> _EXERCISE DESCRIPTION_:
From the first line of the data below, repeat each line exactly until you reach the line with "Simulation summary"; include that line too.

> _STORED DATA_:
________

formula; symmetry; functional; formation energy referenced to the Cc phases of GeSSe and SiSSe [meV/atom]
ordered Si0.5Ge0.5SSe; P1; RPA@r2SCAN; -1.186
Simulation summary

Calculations on AuLa$_{2}$O$_{4}$ (I4/mmm) with r²SCAN yield a heat of formation of -2.7 eV per atom. Calculations on AgAuLa$_{2}$ (P2$_{1}$/m) with r²SCAN yield a La 5d PDOS at E$_{F}$ (states/eV/La atom) of 0.93, a La 4f PDOS at E$_{F}$ (states/eV/La atom) of 0.11, an Ag 4d PDOS at E$_{F}$ (states/eV/Ag atom) of 0.032 and an Au 5d PDOS at E$_{F}$ (states/eV/Au atom) of 0.052. Calculations on Mo$_{2}$S$_{3}$ (P2$_{1}$/m) with r²SCAN yield a spectral reflectance R(λ) at 450 nm of 42 %, a spectral reflectance R(λ) at 550 nm of 40 %, a spectral reflectance R(λ) at 633 nm of 40 % and a spectral reflectance R(λ) at 650 nm of 40 %. With r²SCAN, we obtain for BaIrO$_{3}$ (P6$_{3}$/mmc) an average Ba Bader charge of 1.65 e, an average Ir Bader charge of 1.56 e and an average O Bader charge of -1.07 e. Calculations on K$_{3}$Os$_{2}$P$_{3}$ (P2$_{1}$/m) with r²SCAN yield a wavelength of the dip in reflectivity of 520 nm and a minimum reflectance of the dip of 25 %. With r²SCAN, we obtain for Hf2ZrPd2Cu2As4 (Pm) an average Hf Bader charge of 1.68 e, an average Zr Bader charge of 1.55 e, an average Pd Bader charge of -0.51 e, an average Cu Bader charge of 0.02 e and an average As Bader charge of -0.98 e. Calculations on CaS$_{4}$Sn$_{3}$ (Pm) with r2SCAN+rVV10 shifted to the HSE06 gap yield a calculated excess of the optical onset over the energy gap of 0.18 eV, a direct optical absorption onset E$_{onset}$ at 10 μm⁻¹ of 1.64 eV, a linear absorption coefficient (direct transitions, 589 nm) of 27 per μm and an ideal solar cell efficiency for a 0.5 μm thick absorber with direct absorption only of 21.7 %. With r²SCAN, we obtain for La2TiZnAs2O2 (P-4m2) a ρλ figure of merit along the worst transport axis of 493 ×10⁻¹⁶ Ω m².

________

> _EXERCISE ANSWER_:
formula; symmetry; functional; formation energy referenced to the Cc phases of GeSSe and SiSSe [meV/atom]
ordered Si0.5Ge0.5SSe; P1; RPA@r2SCAN; -1.186
Simulation summary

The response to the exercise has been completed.